> To do: From the data below, set down exactly the lines between the one holding "log10 of the forward rate constant in s⁻¹ (200 °C): 11.5" and the one holding "hafnium tungsten nitride", inclusive, and no others.

> Provided data:
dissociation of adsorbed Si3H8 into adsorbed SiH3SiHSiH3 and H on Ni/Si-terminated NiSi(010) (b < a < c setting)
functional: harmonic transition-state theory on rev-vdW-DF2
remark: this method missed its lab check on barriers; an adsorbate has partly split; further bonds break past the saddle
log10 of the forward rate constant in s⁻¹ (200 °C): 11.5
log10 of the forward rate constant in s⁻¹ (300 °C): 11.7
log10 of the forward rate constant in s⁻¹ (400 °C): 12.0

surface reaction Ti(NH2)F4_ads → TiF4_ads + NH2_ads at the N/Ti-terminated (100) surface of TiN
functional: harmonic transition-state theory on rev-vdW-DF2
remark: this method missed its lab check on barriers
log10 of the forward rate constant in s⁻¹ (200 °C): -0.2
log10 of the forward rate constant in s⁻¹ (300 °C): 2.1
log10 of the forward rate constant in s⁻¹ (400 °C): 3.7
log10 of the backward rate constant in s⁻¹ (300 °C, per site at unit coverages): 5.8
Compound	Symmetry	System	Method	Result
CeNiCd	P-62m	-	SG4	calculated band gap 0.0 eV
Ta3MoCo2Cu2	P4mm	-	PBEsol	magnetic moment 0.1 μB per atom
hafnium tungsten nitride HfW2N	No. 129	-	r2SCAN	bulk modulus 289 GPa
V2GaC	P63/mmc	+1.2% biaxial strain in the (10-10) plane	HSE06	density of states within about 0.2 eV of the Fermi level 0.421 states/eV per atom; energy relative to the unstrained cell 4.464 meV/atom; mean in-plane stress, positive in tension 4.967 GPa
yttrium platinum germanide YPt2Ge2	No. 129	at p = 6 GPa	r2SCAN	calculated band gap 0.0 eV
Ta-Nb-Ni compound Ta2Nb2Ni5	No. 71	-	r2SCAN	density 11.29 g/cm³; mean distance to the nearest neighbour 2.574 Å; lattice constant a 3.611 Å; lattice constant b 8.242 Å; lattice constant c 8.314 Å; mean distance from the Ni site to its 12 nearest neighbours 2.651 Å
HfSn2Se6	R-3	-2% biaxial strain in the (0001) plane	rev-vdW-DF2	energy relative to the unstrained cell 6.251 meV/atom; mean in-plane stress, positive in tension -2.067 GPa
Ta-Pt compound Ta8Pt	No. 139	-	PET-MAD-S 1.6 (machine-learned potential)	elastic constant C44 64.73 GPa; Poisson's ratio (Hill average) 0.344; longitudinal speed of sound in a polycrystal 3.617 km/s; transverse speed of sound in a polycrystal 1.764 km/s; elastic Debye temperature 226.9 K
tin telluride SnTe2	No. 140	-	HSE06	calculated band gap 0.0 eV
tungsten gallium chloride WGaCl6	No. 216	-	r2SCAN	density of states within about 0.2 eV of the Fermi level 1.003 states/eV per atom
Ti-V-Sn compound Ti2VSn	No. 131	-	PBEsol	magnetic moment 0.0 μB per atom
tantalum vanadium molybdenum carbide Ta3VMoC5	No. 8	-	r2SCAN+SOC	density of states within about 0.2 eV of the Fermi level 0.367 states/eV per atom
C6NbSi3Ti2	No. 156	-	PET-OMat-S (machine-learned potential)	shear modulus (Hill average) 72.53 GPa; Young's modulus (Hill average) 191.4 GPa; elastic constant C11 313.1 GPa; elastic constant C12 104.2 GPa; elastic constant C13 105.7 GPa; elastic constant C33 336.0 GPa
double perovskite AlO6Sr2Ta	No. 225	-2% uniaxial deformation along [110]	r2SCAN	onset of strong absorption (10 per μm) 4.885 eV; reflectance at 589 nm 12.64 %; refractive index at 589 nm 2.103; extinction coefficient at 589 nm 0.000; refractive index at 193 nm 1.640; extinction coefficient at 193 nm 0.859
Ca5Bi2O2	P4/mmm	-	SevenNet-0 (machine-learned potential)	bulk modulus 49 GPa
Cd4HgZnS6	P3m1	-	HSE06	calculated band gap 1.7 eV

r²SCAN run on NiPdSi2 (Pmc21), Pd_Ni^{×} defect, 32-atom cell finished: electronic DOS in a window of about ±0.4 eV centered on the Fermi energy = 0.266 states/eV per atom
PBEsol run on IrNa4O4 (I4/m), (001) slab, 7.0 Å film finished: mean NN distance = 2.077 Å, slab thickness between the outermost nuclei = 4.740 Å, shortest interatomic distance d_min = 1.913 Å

> Exercise answer:
log10 of the forward rate constant in s⁻¹ (200 °C): 11.5
log10 of the forward rate constant in s⁻¹ (300 °C): 11.7
log10 of the forward rate constant in s⁻¹ (400 °C): 12.0

surface reaction Ti(NH2)F4_ads → TiF4_ads + NH2_ads at the N/Ti-terminated (100) surface of TiN
functional: harmonic transition-state theory on rev-vdW-DF2
remark: this method missed its lab check on barriers
log10 of the forward rate constant in s⁻¹ (200 °C): -0.2
log10 of the forward rate constant in s⁻¹ (300 °C): 2.1
log10 of the forward rate constant in s⁻¹ (400 °C): 3.7
log10 of the backward rate constant in s⁻¹ (300 °C, per site at unit coverages): 5.8
Compound	Symmetry	System	Method	Result
CeNiCd	P-62m	-	SG4	calculated band gap 0.0 eV
Ta3MoCo2Cu2	P4mm	-	PBEsol	magnetic moment 0.1 μB per atom
hafnium tungsten nitride HfW2N	No. 129	-	r2SCAN	bulk modulus 289 GPa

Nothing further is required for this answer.